Your objective: Of the lines listed below, return exactly those that run from the line containing "amorphous Ti66Sb34 oxide" through the line containing "La4V5C4O22 (P-1) by", both included.

Records for this exercise below:

Predictions of a model fitted to DFT for real and hypothetical materials

amorphous Ti66Sb34 oxide by ML-r2SCAN (remark: a learned potential made the glass) → E_form -2.4 eV per atom
CoSnNb2O8 (Cmmm) by ML-r2SCAN+U (remark: without LO-TO splitting) → maximum zone-center phonon frequency (no LO-TO splitting) 827 1/cm
ErSi/AlP(001) Schottky junction by ML-r2SCAN → energy per unit interface area 0.0 J/m²
Na5Li10Ga3S12 (P21/m), (010) surface, from the bulk band edges by ML-r2SCAN → IP 5.3 eV
amorphous Mg36Te27Ta27Al10 oxide by ML-r2SCAN (remark: a learned potential made the glass) → predicted energy gap including band tails 3.3 eV
La4N2Se3 (C2/c), Sb substitutional on Se by ML-HSE06 (remark: further charges may be stable) → (0/-1) defect level above the top of the valence band 1.2 eV
La4V5C4O22 (P-1) by ML-r2SCAN+U → average electron effective mass 15 m_e
InAs0.4375P0.5625/In0.8125Ga0.1875As0.25P0.75 heterojunction, coherently strained to (001)-oriented InP by ML-HSE06+SOC (remark: this method failed a lab check) → electron barrier from InAs0.4375P0.5625 into In0.8125Ga0.1875As0.25P0.75 0.1 eV
Ca25Hf3Zr2V10N40 (I4mm) by ML-r2SCAN → compression modulus 120 GPa
LaAgMg4S6 (Fddd), temperature: 300 by ML-r2SCAN → direction-averaged phonon thermal conductivity of the isotopically pure crystal at 300 K from the Boltzmann transport equation with r2SCAN 1.1 W m⁻¹ K⁻¹
a-(La2O3)0.378(Al2O3)0.303(HfO2)0.319 by ML-r2SCAN+rVV10 (remark: a learned potential made the glass) → density 6.0 g/cm^3
Sc3PdC4 (Immm) by ML-r2SCAN → ρ(300 K) 41 μΩ-cm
Approximate values from a learned model for materials that may not exist.

We ran ML-r2SCAN+rVV10 on Ni2HgW2S4BrCl4 in P21/c and found that its formation enthalpy is -0.82 eV per atom.
We ran an ML model of a dielectric-dependent hybrid + spin-orbit coupling on β-Al0.5In0.25Ga1.25O3/β-Al1.25Ga0.75O3 on β-Al0.5In0.25Ga1.25O3(010) (remark: this method failed a lab check) and found that its conduction band step from β-Al0.5In0.25Ga1.25O3 to β-Al1.25Ga0.75O3 is 1.03 eV.
We ran ML-r²SCAN on a dilute P dopant in body-centered cubic niobium and found that its solution energy referenced to the solute's elemental chemical potential is -1.41 eV.
We ran ML-r²SCAN on Mg9Zr2Te8 in R3m and found that its modulus of rigidity is 18.5 GPa.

Neural-network predictions for real and hypothetical materials (not first-principles results).

[ML-DFT (r2SCAN)] ZrOF2 (space group Pca21, orthorhombic), 300 K: isotopically pure lattice thermal conductivity = 4.1 W/(m K)
[ML-r2SCAN, quasi-harmonic to first order] Ba2(SO4)2·H2O (space group P31, trigonal): mean linear thermal expansion at 300 K by r2SCAN = 16.1 10⁻⁶/K
[ML-hybrid DFT (HSE06)] ordered Hg0.75Cd0.25S (space group I-42m, tetragonal), dysprosium incorporated on the mercury sublattice (Dy_Hg) (remark: further charges may be stable; 4f levels left out): transition level above valence band (+1/0) = 0.80 eV
[ML-hybrid DFT (HSE06)] scandium iridium vanadium oxide (Sc17Ir6VO36) (space group P1, triclinic), (110) surface plane, from the bulk band edges: ionization potential = 4.85 eV
[ML-DFT (r2SCAN)] InGa3CoAg2S8 (space group I-42m): bulk modulus = 65 GPa
[ML-DFT (r2SCAN)] ordered SrGe0.5Si0.5 (space group P21/m, monoclinic), (100) surface plane: surface energy = 0.59 J/m²
[ML-DFT (r2SCAN)] gallium palladium oxide (Ga2PdO4) (space group Ama2, orthorhombic): electronic permittivity = 4.35
[ML-r2SCAN+rVV10] cerium bromide (CeBr2) (space group P63/mmc, hexagonal), 300 K: isotopically pure lattice thermal conductivity = 4.5 W/(m K)
[ML-DFT (r2SCAN)] ordered AuIn0.5Al0.5S2 (space group C2/m, monoclinic): electronic permittivity by r2SCAN = 7.55
[ML-r2SCAN and r2SCAN+rVV10] Cd4P2I3 (space group Pa-3): static permittivity = 13.6
[ML-DFT (r2SCAN)] YTiSi2Pt4 (space group Pnc2, orthorhombic): shear modulus = 68 GPa
[ML-r2SCAN+rVV10] bilayer TiSnTe (remark: this method failed a lab check): work of separation = 0.442 J/m²
[ML-DFT (r2SCAN)] Cs2Ta6WN3O10 (space group P31c, trigonal): energy of formation = -2.29 eV per atom
[ML-DFT (r2SCAN)] bismuth gallium oxide (BiGa3O3) (space group P-3m1, trigonal): energy of formation = -1.32 eV per atom
[ML-hybrid DFT (HSE06)] Na2In(PO4)(CO3) (space group P21/m, monoclinic): estimated band gap = 5.46 eV
[ML-r2SCAN+rVV10 with HSE06 band edges] Pt3Sn(111)/MgAl2O4(001): electron barrier = 3.86 eV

End of Records for this exercise.

Result below:
amorphous Ti66Sb34 oxide by ML-r2SCAN (remark: a learned potential made the glass) → E_form -2.4 eV per atom
CoSnNb2O8 (Cmmm) by ML-r2SCAN+U (remark: without LO-TO splitting) → maximum zone-center phonon frequency (no LO-TO splitting) 827 1/cm
ErSi/AlP(001) Schottky junction by ML-r2SCAN → energy per unit interface area 0.0 J/m²
Na5Li10Ga3S12 (P21/m), (010) surface, from the bulk band edges by ML-r2SCAN → IP 5.3 eV
amorphous Mg36Te27Ta27Al10 oxide by ML-r2SCAN (remark: a learned potential made the glass) → predicted energy gap including band tails 3.3 eV
La4N2Se3 (C2/c), Sb substitutional on Se by ML-HSE06 (remark: further charges may be stable) → (0/-1) defect level above the top of the valence band 1.2 eV
La4V5C4O22 (P-1) by ML-r2SCAN+U → average electron effective mass 15 m_e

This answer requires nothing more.